= What is expected =
Check every line of the data below for "thickness". Copy each one that has it.

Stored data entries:
--------------------------------

Calculated properties

Compound & Space group & Case & Theory & Remark & Result & experiment \\
\hline
orthorhombic magnesium cadmium zinc telluride MgCd$_2$ZnTe$_4$ & Pmm2 & beryllium incorporated on the magnesium sublattice (BeMg), substituted fraction x = 1/4 & r²SCAN & - & substitution energy 1.42 eV & - \\
orthorhombic zirconium boride Zr$_3$B$_4$ & Immm & (100)-oriented surface, film 8.0 angstroms in thickness & PBEsol & - & density of states within about 0.2 eV of the Fermi level 0.487 states/eV per atom & - \\
Mg3CdSn2O6 & Pm & - & HSE06 & - & calculated widest gap near the Fermi level 2.170 eV; calculated gap between filled and empty levels 2.170 eV & - \\
triclinic Sn$_2$Si$_5$Ge$_7$ & P1 & neutral silicon-on-tin antisite (SiSn) (site 1 of 2), 28-atom simulation cell & HSE06 & - & calculated widest gap near the Fermi level 0.938 eV; calculated gap between filled and empty levels 0.938 eV & - \\
monoclinic CdBiS$_2$Cl & C2/m & (110)-oriented surface, film 11.3 angstroms in thickness & r2SCAN+D3(BJ) & - & calculated smallest direct gap 2.465 eV & - \\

--------------------------------

= Answer section =
orthorhombic zirconium boride Zr$_3$B$_4$ & Immm & (100)-oriented surface, film 8.0 angstroms in thickness & PBEsol & - & density of states within about 0.2 eV of the Fermi level 0.487 states/eV per atom & - \\
monoclinic CdBiS$_2$Cl & C2/m & (110)-oriented surface, film 11.3 angstroms in thickness & r2SCAN+D3(BJ) & - & calculated smallest direct gap 2.465 eV & - \\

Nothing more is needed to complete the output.